=== WORK TASK ===
Everything from the line containing "With PBEsol, we obtain for a" through the line containing "With rMS-RPBEl, we" should be repeated exactly, and nothing else from the data.
****
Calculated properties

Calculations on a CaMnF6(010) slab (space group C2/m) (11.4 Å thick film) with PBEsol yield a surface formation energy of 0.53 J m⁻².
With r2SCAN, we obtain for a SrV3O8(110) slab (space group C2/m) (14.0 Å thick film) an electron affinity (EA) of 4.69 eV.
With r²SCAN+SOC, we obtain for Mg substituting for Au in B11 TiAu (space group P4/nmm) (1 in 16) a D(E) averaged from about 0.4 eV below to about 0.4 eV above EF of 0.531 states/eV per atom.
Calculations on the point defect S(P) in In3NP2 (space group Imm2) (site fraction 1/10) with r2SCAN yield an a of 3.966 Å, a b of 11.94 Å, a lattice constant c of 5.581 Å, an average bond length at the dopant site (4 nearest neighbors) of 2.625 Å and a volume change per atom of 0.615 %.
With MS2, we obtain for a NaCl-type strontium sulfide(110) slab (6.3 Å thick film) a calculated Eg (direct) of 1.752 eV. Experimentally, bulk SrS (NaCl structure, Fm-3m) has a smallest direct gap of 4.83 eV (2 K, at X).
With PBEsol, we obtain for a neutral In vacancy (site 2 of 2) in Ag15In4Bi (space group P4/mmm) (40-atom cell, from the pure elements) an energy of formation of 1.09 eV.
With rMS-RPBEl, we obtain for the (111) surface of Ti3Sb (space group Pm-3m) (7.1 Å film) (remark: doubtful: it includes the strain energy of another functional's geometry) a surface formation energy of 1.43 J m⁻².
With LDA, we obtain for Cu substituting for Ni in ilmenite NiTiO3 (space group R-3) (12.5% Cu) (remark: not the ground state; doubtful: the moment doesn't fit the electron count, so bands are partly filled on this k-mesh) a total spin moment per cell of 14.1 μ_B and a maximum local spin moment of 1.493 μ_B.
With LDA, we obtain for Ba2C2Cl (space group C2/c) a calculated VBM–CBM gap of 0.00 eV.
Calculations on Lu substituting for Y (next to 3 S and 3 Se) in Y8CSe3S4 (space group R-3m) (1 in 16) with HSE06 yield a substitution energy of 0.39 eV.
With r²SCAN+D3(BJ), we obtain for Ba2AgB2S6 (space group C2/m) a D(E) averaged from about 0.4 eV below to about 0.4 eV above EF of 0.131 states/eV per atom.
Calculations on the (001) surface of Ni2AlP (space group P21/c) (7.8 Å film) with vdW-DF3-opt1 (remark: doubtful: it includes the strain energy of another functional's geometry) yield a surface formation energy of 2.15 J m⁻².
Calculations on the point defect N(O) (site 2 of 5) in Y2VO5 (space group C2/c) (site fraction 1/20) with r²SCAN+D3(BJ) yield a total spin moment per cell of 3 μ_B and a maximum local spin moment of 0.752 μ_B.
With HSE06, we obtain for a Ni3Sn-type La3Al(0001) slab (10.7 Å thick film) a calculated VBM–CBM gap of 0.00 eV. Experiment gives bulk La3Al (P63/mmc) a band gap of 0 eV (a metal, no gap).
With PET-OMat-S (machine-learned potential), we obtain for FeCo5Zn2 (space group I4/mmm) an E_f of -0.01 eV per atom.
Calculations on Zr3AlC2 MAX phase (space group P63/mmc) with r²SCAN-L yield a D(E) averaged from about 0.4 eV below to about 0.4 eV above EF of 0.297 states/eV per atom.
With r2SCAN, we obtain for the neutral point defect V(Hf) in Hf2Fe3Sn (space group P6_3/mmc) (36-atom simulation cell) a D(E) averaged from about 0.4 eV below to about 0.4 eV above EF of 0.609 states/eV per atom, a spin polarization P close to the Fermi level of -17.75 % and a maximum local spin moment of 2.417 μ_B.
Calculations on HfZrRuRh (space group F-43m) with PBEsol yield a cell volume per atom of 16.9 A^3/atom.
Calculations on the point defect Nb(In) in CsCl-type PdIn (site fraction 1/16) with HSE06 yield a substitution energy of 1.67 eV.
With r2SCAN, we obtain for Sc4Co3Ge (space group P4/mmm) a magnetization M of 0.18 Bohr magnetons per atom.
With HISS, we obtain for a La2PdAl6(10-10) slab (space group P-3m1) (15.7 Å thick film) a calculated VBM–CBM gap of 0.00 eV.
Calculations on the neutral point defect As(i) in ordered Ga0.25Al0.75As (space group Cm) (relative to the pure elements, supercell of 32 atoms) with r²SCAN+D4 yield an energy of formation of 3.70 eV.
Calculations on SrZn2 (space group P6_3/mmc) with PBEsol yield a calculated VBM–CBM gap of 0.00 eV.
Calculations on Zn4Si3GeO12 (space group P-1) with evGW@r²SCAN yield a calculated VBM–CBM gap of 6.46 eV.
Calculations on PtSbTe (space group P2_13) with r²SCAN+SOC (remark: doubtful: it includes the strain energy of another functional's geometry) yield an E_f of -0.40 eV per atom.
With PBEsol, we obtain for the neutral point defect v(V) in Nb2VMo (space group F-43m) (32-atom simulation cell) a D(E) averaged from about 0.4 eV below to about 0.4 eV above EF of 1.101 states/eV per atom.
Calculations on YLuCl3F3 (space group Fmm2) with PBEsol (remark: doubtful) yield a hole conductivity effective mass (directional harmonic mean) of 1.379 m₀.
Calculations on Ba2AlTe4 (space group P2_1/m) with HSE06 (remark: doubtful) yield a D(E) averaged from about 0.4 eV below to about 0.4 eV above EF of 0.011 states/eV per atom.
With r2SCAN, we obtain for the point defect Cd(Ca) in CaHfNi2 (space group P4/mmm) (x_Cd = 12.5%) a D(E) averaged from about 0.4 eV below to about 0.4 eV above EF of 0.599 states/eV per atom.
****
=== TASK OUTPUT ===
With PBEsol, we obtain for a neutral In vacancy (site 2 of 2) in Ag15In4Bi (space group P4/mmm) (40-atom cell, from the pure elements) an energy of formation of 1.09 eV.
With rMS-RPBEl, we obtain for the (111) surface of Ti3Sb (space group Pm-3m) (7.1 Å film) (remark: doubtful: it includes the strain energy of another functional's geometry) a surface formation energy of 1.43 J m⁻².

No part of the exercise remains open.